EXERCISE:
Starting at the first line of the data below, write out each line exactly until you reach the line containing "179 & 0.41 \\", and include that line too.

Records from a dataset:

DFT results

crystal & space group & functional & remark & bulk over shear modulus & longitudinal sound speed [km/s] & transverse sound speed [km/s] & mean sound speed [km/s] & Debye temperature [K] & minimum lattice thermal conductivity [W/(m K)] \\
\hline
Ti3Cu2In3 & P-62m & r²SCAN & metallic, and in good metals electrons carry most of the heat & 1.71 & 5.17 & 2.96 & 3.29 & 379 & 0.92 \\
LaFeAl11 & C2/m & r²SCAN & metallic, and in good metals electrons carry most of the heat & 1.78 & 6.38 & 3.62 & 4.02 & 467 & 1.1 \\
BaNd2Ti3O10 & Cmcm & r²SCAN & - & 2.04 & 6.42 & 3.49 & 3.89 & 492 & 1.3 \\
LaY$_2$ScP$_4$ & P2/m, #10 & r²SCAN & metallic, and in good metals electrons carry most of the heat & 1.49 & 6.16 & 3.66 & 4.05 & 423 & 0.92 \\
Ba$_2$Pd$_3$In$_6$ & P$\bar{6}$2m, #189 & r²SCAN & metallic, and in good metals electrons carry most of the heat & 2.98 & 3.30 & 1.59 & 1.79 & 179 & 0.41 \\
Mn$_2$Zn$_6$Ga & Fmmm, #69 & r²SCAN & metallic, and in good metals electrons carry most of the heat & 1.94 & 4.50 & 2.49 & 2.77 & 341 & 0.90 \\
Ni$_2$CoTi$_3$(PO$_4$)$_6$ & P1, #1 & r²SCAN+U & - & 2.29 & 8.06 & 4.24 & 4.74 & 617 & 1.8 \\
Ti$_4$ZnGa$_{11}$ & P4mm, #99 & r²SCAN & metallic, and in good metals electrons carry most of the heat & 1.49 & 5.53 & 3.29 & 3.64 & 437 & 1.1 \\
SrIrTeO$_6$ & P312, #149 & r²SCAN & - & 2.29 & 5.06 & 2.66 & 2.97 & 365 & 0.98 \\
Ba$_4$Te$_3$ & R$\bar{3}$m, #166 & r²SCAN+rVV10 & metallic, and in good metals electrons carry most of the heat & 2.44 & 2.78 & 1.43 & 1.60 & 131 & 0.24 \\
Ag$_3$TaSe$_2$S$_2$ & Cmm2, #35 & r²SCAN+rVV10 & - & 2.44 & 2.68 & 1.38 & 1.54 & 151 & 0.33 \\
Nb$_2$RuZn$_3$ & P6$_3$/mmc, #194 & r²SCAN & metallic, and in good metals electrons carry most of the heat & 2.30 & 5.58 & 2.93 & 3.27 & 396 & 1.0 \\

SOLVED EXERCISE:
DFT results

crystal & space group & functional & remark & bulk over shear modulus & longitudinal sound speed [km/s] & transverse sound speed [km/s] & mean sound speed [km/s] & Debye temperature [K] & minimum lattice thermal conductivity [W/(m K)] \\
\hline
Ti3Cu2In3 & P-62m & r²SCAN & metallic, and in good metals electrons carry most of the heat & 1.71 & 5.17 & 2.96 & 3.29 & 379 & 0.92 \\
LaFeAl11 & C2/m & r²SCAN & metallic, and in good metals electrons carry most of the heat & 1.78 & 6.38 & 3.62 & 4.02 & 467 & 1.1 \\
BaNd2Ti3O10 & Cmcm & r²SCAN & - & 2.04 & 6.42 & 3.49 & 3.89 & 492 & 1.3 \\
LaY$_2$ScP$_4$ & P2/m, #10 & r²SCAN & metallic, and in good metals electrons carry most of the heat & 1.49 & 6.16 & 3.66 & 4.05 & 423 & 0.92 \\
Ba$_2$Pd$_3$In$_6$ & P$\bar{6}$2m, #189 & r²SCAN & metallic, and in good metals electrons carry most of the heat & 2.98 & 3.30 & 1.59 & 1.79 & 179 & 0.41 \\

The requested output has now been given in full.